* Task instructions: Would you retype the records below exactly as they appear?

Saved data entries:
┄┄┄┄┄┄┄┄┄┄
Relaxed crystal structures

CaTi2SnO6 (P21/m), relaxed in r2SCAN:
{"group": "P2_1/m", "cell": {"a": 5.47, "b": 7.705, "c": 5.508, "beta": 90.4}, "sites": [["Sn", "2e", -0.0223, 0.25, 0.9813], ["Ca", "2e", 0.5189, 0.25, 0.5017], ["Ti", "2b", 0.5, 0, 0], ["Ti", "2c", 0, 0, 0.5], ["O", "2e", 0.5183, 0.25, 0.0701], ["O", "2e", 0.9862, 0.25, 0.4444], ["O", "4f", 0.2817, 0.0344, 0.718], ["O", "4f", 0.7706, 0.0378, 0.7713]]}

CaTi2SnO6 (Cmc21), relaxed in r2SCAN:
{"group": "Cmc2_1", "cell": {"a": 7.584, "b": 7.664, "c": 8.447}, "sites": [["Ca", "4a", 0, 0.0094, 0], ["Ti", "8b", 0.2499, 0.2509, 0.2301], ["Sn", "4a", 0, 0.4797, 0.506], ["O", "4a", 0, 0.2007, 0.225], ["O", "4a", 0, 0.2385, 0.6562], ["O", "8b", 0.2152, 0.2345, 0.9353], ["O", "8b", 0.2247, 0.4929, 0.1753]]}

CaHgTi2O6 (R3), relaxed in r2SCAN:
┄┄┄┄┄┄┄┄┄┄
* Task output:
Relaxed crystal structures

CaTi2SnO6 (P21/m), relaxed in r2SCAN:
{"group": "P2_1/m", "cell": {"a": 5.47, "b": 7.705, "c": 5.508, "beta": 90.4}, "sites": [["Sn", "2e", -0.0223, 0.25, 0.9813], ["Ca", "2e", 0.5189, 0.25, 0.5017], ["Ti", "2b", 0.5, 0, 0], ["Ti", "2c", 0, 0, 0.5], ["O", "2e", 0.5183, 0.25, 0.0701], ["O", "2e", 0.9862, 0.25, 0.4444], ["O", "4f", 0.2817, 0.0344, 0.718], ["O", "4f", 0.7706, 0.0378, 0.7713]]}

CaTi2SnO6 (Cmc21), relaxed in r2SCAN:
{"group": "Cmc2_1", "cell": {"a": 7.584, "b": 7.664, "c": 8.447}, "sites": [["Ca", "4a", 0, 0.0094, 0], ["Ti", "8b", 0.2499, 0.2509, 0.2301], ["Sn", "4a", 0, 0.4797, 0.506], ["O", "4a", 0, 0.2007, 0.225], ["O", "4a", 0, 0.2385, 0.6562], ["O", "8b", 0.2152, 0.2345, 0.9353], ["O", "8b", 0.2247, 0.4929, 0.1753]]}

CaHgTi2O6 (R3), relaxed in r2SCAN:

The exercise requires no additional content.